* Your objective *
Retype each entry below, keeping every character the same.

* Input material *
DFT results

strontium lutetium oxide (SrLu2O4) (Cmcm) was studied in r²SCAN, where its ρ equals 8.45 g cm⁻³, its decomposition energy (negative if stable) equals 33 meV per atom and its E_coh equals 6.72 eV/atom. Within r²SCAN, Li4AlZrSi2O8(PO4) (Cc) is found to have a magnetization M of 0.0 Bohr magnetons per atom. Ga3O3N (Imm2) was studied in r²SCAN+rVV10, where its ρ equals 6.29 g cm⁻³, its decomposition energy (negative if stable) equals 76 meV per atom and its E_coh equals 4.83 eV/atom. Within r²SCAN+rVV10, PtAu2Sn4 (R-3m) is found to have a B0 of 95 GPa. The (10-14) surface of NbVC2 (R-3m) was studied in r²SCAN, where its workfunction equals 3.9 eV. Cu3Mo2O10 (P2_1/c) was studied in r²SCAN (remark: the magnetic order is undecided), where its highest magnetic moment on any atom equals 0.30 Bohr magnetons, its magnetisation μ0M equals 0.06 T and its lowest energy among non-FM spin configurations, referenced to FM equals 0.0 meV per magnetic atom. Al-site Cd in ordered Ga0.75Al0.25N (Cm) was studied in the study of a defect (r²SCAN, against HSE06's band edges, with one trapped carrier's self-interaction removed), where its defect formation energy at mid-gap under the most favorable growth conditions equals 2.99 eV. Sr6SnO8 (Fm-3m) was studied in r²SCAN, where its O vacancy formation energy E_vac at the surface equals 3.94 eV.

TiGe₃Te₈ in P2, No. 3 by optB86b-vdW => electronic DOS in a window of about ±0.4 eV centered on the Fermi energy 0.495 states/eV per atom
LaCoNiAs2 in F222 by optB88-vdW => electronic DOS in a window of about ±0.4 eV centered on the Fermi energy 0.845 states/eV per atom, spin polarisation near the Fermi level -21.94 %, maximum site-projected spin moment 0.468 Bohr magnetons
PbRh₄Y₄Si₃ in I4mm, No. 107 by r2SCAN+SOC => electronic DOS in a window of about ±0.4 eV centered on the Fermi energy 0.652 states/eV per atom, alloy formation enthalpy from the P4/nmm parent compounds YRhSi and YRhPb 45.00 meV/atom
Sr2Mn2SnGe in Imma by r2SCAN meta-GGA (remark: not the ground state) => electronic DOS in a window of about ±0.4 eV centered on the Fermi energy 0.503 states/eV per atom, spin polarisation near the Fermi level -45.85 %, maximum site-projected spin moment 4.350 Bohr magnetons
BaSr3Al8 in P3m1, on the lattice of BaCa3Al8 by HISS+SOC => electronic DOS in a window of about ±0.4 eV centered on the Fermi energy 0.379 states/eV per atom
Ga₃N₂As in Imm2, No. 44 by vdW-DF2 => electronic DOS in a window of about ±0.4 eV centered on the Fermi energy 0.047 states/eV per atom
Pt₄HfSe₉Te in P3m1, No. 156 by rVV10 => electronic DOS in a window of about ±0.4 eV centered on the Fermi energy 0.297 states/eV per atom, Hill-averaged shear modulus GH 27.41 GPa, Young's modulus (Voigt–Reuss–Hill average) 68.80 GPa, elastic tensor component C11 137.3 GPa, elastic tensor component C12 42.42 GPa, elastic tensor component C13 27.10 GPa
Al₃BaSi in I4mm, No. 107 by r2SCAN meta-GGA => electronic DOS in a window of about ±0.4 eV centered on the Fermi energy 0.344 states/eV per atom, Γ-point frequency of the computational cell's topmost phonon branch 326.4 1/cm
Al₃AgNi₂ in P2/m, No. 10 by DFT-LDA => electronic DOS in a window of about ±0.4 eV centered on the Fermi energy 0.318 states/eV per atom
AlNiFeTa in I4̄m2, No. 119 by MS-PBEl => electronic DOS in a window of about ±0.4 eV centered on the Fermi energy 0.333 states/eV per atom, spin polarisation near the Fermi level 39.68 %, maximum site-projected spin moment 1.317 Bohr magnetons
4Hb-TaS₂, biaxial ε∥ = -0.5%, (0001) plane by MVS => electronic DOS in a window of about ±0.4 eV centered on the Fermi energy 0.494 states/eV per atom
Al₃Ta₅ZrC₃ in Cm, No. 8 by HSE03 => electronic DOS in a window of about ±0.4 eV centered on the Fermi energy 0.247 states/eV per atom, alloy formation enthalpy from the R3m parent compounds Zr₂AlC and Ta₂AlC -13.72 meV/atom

* Result of the task *
DFT results

strontium lutetium oxide (SrLu2O4) (Cmcm) was studied in r²SCAN, where its ρ equals 8.45 g cm⁻³, its decomposition energy (negative if stable) equals 33 meV per atom and its E_coh equals 6.72 eV/atom. Within r²SCAN, Li4AlZrSi2O8(PO4) (Cc) is found to have a magnetization M of 0.0 Bohr magnetons per atom. Ga3O3N (Imm2) was studied in r²SCAN+rVV10, where its ρ equals 6.29 g cm⁻³, its decomposition energy (negative if stable) equals 76 meV per atom and its E_coh equals 4.83 eV/atom. Within r²SCAN+rVV10, PtAu2Sn4 (R-3m) is found to have a B0 of 95 GPa. The (10-14) surface of NbVC2 (R-3m) was studied in r²SCAN, where its workfunction equals 3.9 eV. Cu3Mo2O10 (P2_1/c) was studied in r²SCAN (remark: the magnetic order is undecided), where its highest magnetic moment on any atom equals 0.30 Bohr magnetons, its magnetisation μ0M equals 0.06 T and its lowest energy among non-FM spin configurations, referenced to FM equals 0.0 meV per magnetic atom. Al-site Cd in ordered Ga0.75Al0.25N (Cm) was studied in the study of a defect (r²SCAN, against HSE06's band edges, with one trapped carrier's self-interaction removed), where its defect formation energy at mid-gap under the most favorable growth conditions equals 2.99 eV. Sr6SnO8 (Fm-3m) was studied in r²SCAN, where its O vacancy formation energy E_vac at the surface equals 3.94 eV.

TiGe₃Te₈ in P2, No. 3 by optB86b-vdW => electronic DOS in a window of about ±0.4 eV centered on the Fermi energy 0.495 states/eV per atom
LaCoNiAs2 in F222 by optB88-vdW => electronic DOS in a window of about ±0.4 eV centered on the Fermi energy 0.845 states/eV per atom, spin polarisation near the Fermi level -21.94 %, maximum site-projected spin moment 0.468 Bohr magnetons
PbRh₄Y₄Si₃ in I4mm, No. 107 by r2SCAN+SOC => electronic DOS in a window of about ±0.4 eV centered on the Fermi energy 0.652 states/eV per atom, alloy formation enthalpy from the P4/nmm parent compounds YRhSi and YRhPb 45.00 meV/atom
Sr2Mn2SnGe in Imma by r2SCAN meta-GGA (remark: not the ground state) => electronic DOS in a window of about ±0.4 eV centered on the Fermi energy 0.503 states/eV per atom, spin polarisation near the Fermi level -45.85 %, maximum site-projected spin moment 4.350 Bohr magnetons
BaSr3Al8 in P3m1, on the lattice of BaCa3Al8 by HISS+SOC => electronic DOS in a window of about ±0.4 eV centered on the Fermi energy 0.379 states/eV per atom
Ga₃N₂As in Imm2, No. 44 by vdW-DF2 => electronic DOS in a window of about ±0.4 eV centered on the Fermi energy 0.047 states/eV per atom
Pt₄HfSe₉Te in P3m1, No. 156 by rVV10 => electronic DOS in a window of about ±0.4 eV centered on the Fermi energy 0.297 states/eV per atom, Hill-averaged shear modulus GH 27.41 GPa, Young's modulus (Voigt–Reuss–Hill average) 68.80 GPa, elastic tensor component C11 137.3 GPa, elastic tensor component C12 42.42 GPa, elastic tensor component C13 27.10 GPa
Al₃BaSi in I4mm, No. 107 by r2SCAN meta-GGA => electronic DOS in a window of about ±0.4 eV centered on the Fermi energy 0.344 states/eV per atom, Γ-point frequency of the computational cell's topmost phonon branch 326.4 1/cm
Al₃AgNi₂ in P2/m, No. 10 by DFT-LDA => electronic DOS in a window of about ±0.4 eV centered on the Fermi energy 0.318 states/eV per atom
AlNiFeTa in I4̄m2, No. 119 by MS-PBEl => electronic DOS in a window of about ±0.4 eV centered on the Fermi energy 0.333 states/eV per atom, spin polarisation near the Fermi level 39.68 %, maximum site-projected spin moment 1.317 Bohr magnetons
4Hb-TaS₂, biaxial ε∥ = -0.5%, (0001) plane by MVS => electronic DOS in a window of about ±0.4 eV centered on the Fermi energy 0.494 states/eV per atom
Al₃Ta₅ZrC₃ in Cm, No. 8 by HSE03 => electronic DOS in a window of about ±0.4 eV centered on the Fermi energy 0.247 states/eV per atom, alloy formation enthalpy from the R3m parent compounds Zr₂AlC and Ta₂AlC -13.72 meV/atom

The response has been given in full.